Your assignment - Every line below between the line holding "Q: What does harmonic" and the line holding "Task: estimate the rev-vdW-DF2", inclusive, should be repeated exactly, and all other lines omitted.

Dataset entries
= = = =

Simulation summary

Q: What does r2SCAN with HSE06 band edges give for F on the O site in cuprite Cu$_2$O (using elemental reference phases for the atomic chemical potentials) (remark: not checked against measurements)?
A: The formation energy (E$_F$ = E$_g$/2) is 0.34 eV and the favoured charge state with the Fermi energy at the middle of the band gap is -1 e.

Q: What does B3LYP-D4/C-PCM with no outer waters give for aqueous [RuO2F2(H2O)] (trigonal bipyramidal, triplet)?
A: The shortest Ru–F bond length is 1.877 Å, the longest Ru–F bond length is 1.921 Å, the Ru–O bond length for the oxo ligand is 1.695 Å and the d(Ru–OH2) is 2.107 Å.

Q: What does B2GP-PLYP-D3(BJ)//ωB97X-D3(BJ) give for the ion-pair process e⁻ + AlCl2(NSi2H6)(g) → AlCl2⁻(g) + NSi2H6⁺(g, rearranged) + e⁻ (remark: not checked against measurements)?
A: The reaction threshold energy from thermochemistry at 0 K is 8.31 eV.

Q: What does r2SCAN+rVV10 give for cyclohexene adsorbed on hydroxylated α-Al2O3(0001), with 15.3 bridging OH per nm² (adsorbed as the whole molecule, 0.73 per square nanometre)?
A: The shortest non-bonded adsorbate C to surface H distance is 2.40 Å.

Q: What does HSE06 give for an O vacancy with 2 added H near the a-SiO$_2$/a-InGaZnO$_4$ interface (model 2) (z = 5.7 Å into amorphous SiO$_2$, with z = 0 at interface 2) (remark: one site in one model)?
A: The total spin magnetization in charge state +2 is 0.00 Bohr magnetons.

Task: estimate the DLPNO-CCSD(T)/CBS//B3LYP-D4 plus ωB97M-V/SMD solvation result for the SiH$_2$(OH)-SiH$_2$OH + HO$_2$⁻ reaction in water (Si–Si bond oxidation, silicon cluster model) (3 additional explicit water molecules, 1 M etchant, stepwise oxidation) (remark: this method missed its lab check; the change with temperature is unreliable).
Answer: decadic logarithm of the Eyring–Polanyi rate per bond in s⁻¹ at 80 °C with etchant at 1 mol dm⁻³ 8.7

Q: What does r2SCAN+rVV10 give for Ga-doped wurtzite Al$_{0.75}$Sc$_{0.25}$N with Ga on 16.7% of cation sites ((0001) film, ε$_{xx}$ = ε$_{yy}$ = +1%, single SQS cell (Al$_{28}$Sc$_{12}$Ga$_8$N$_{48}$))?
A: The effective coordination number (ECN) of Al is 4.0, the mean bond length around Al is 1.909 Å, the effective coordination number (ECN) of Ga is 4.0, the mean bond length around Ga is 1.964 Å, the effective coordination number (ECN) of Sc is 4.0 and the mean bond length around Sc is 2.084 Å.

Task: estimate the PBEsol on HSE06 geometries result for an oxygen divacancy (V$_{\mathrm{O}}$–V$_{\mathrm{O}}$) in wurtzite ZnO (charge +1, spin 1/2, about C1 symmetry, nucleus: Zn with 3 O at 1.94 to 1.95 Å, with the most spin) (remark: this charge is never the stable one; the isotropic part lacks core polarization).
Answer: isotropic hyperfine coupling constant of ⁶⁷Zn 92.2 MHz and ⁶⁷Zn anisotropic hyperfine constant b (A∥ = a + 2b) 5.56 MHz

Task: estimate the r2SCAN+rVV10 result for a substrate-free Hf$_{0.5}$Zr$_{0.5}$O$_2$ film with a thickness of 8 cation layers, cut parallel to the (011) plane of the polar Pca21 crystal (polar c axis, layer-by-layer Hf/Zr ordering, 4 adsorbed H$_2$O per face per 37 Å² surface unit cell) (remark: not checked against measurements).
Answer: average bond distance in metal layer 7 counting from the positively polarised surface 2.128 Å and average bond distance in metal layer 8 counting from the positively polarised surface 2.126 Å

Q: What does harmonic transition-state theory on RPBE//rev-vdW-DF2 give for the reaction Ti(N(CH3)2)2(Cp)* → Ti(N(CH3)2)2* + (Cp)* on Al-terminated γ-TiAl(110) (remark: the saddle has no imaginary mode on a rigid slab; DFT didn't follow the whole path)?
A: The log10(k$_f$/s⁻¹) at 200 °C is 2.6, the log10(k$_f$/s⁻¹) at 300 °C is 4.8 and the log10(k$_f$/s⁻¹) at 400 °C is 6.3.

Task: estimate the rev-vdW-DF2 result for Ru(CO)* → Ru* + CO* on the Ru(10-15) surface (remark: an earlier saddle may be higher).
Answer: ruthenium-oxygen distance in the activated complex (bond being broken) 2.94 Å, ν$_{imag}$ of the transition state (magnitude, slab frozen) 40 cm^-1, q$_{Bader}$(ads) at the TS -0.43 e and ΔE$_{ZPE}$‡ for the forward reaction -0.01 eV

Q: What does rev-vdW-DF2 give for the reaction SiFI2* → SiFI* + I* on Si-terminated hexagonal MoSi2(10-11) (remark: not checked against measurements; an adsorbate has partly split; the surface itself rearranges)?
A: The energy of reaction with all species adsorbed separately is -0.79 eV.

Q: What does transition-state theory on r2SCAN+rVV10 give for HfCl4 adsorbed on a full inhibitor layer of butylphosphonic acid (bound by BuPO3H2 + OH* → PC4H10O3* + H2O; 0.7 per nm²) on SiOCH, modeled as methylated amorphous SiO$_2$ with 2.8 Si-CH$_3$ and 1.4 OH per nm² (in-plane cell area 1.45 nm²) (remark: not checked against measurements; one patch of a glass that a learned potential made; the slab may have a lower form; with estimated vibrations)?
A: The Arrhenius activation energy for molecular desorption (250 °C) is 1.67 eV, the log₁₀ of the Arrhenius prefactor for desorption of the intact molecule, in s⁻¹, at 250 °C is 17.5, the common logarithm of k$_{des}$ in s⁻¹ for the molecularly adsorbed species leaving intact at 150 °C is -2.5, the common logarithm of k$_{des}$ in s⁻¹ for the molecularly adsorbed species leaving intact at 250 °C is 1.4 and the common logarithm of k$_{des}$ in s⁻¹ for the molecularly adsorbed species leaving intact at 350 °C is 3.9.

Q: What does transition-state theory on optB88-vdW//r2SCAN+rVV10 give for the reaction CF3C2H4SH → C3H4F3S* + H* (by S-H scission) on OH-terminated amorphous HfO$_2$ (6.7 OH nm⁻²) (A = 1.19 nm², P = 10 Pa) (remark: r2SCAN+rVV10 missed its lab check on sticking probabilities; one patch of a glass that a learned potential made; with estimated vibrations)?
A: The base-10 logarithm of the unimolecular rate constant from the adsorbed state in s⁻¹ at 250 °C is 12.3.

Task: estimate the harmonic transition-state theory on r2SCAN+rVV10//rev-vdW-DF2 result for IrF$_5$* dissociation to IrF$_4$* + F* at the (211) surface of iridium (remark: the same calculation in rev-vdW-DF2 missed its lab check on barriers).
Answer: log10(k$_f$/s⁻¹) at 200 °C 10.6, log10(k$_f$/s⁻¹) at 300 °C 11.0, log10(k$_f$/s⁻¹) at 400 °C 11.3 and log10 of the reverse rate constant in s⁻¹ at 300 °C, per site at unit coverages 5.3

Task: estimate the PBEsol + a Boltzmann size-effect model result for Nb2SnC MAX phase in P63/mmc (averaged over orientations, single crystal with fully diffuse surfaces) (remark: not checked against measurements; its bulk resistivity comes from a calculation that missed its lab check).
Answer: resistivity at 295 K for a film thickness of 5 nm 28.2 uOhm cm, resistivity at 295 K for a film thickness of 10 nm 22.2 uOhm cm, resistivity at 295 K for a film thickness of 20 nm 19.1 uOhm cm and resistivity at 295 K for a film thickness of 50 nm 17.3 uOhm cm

= = = =

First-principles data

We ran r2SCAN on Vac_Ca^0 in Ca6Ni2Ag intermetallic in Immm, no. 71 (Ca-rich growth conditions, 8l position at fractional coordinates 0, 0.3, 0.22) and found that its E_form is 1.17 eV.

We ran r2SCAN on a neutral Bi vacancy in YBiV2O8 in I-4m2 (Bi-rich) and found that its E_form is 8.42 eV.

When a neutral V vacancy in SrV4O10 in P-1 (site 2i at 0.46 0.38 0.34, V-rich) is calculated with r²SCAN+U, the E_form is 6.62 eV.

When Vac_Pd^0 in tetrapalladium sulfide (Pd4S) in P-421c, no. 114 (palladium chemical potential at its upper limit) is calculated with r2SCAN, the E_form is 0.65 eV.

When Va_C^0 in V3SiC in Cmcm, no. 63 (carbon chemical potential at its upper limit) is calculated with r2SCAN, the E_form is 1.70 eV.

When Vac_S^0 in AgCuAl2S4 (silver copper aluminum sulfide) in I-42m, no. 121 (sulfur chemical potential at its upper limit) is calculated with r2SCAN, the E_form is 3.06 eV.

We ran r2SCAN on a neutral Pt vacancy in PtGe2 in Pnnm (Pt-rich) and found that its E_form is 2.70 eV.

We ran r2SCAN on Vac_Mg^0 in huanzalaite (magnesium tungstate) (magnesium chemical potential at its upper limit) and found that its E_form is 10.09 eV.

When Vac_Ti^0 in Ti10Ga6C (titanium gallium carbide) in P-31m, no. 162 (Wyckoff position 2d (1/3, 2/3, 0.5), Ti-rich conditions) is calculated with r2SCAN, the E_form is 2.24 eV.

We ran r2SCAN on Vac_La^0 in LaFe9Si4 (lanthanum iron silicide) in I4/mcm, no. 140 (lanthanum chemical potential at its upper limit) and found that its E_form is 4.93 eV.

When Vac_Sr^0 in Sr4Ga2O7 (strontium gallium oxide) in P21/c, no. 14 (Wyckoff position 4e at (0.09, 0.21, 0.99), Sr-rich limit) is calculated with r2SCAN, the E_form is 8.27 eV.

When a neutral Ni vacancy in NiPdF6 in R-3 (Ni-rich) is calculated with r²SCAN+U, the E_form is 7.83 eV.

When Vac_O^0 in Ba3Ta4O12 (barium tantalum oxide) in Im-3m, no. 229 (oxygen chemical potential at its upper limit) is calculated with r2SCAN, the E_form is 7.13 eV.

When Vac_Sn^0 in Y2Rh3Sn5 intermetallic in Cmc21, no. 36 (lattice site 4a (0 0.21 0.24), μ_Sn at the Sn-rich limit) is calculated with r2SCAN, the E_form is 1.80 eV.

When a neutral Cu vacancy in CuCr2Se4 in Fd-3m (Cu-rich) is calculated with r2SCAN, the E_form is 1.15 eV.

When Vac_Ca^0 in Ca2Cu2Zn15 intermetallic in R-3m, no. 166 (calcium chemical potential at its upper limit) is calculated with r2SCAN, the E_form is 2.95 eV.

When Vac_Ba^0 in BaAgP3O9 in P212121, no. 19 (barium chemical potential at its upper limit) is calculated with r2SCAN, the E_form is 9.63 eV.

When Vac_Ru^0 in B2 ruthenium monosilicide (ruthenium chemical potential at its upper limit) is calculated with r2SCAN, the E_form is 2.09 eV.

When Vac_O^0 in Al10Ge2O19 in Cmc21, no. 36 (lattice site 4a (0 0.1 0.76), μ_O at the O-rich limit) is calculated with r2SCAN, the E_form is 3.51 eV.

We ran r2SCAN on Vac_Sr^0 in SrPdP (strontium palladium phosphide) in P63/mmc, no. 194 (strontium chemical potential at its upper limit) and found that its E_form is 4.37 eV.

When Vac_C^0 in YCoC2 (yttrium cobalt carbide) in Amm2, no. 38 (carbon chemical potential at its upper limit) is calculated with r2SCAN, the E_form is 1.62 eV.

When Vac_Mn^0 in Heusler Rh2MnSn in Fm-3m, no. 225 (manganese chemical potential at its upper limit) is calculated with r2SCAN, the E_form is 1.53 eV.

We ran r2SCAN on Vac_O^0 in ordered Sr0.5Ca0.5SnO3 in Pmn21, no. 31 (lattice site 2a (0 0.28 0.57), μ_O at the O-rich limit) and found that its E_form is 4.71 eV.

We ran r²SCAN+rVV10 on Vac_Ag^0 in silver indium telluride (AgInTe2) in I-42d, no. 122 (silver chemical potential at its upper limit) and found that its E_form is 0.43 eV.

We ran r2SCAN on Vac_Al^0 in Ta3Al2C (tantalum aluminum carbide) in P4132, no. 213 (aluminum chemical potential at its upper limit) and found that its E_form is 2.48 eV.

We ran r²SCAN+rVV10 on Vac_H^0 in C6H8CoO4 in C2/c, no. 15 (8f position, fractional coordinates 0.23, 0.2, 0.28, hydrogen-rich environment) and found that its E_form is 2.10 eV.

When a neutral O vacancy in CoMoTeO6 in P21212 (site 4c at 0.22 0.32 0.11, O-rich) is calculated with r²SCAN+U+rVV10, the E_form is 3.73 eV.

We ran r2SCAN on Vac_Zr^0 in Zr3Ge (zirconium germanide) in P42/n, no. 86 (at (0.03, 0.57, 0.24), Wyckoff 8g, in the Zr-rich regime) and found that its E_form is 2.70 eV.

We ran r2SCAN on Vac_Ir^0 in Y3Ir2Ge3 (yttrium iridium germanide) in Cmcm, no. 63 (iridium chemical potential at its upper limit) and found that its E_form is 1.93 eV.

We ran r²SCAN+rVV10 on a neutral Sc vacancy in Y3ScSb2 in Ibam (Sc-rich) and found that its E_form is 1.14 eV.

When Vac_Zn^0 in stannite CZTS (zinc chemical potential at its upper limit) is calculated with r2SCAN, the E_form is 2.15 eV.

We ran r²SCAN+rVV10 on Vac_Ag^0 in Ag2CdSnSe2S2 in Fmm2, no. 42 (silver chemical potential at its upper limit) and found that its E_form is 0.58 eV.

= = = =

Your solution -
Q: What does harmonic transition-state theory on RPBE//rev-vdW-DF2 give for the reaction Ti(N(CH3)2)2(Cp)* → Ti(N(CH3)2)2* + (Cp)* on Al-terminated γ-TiAl(110) (remark: the saddle has no imaginary mode on a rigid slab; DFT didn't follow the whole path)?
A: The log10(k$_f$/s⁻¹) at 200 °C is 2.6, the log10(k$_f$/s⁻¹) at 300 °C is 4.8 and the log10(k$_f$/s⁻¹) at 400 °C is 6.3.

Task: estimate the rev-vdW-DF2 result for Ru(CO)* → Ru* + CO* on the Ru(10-15) surface (remark: an earlier saddle may be higher).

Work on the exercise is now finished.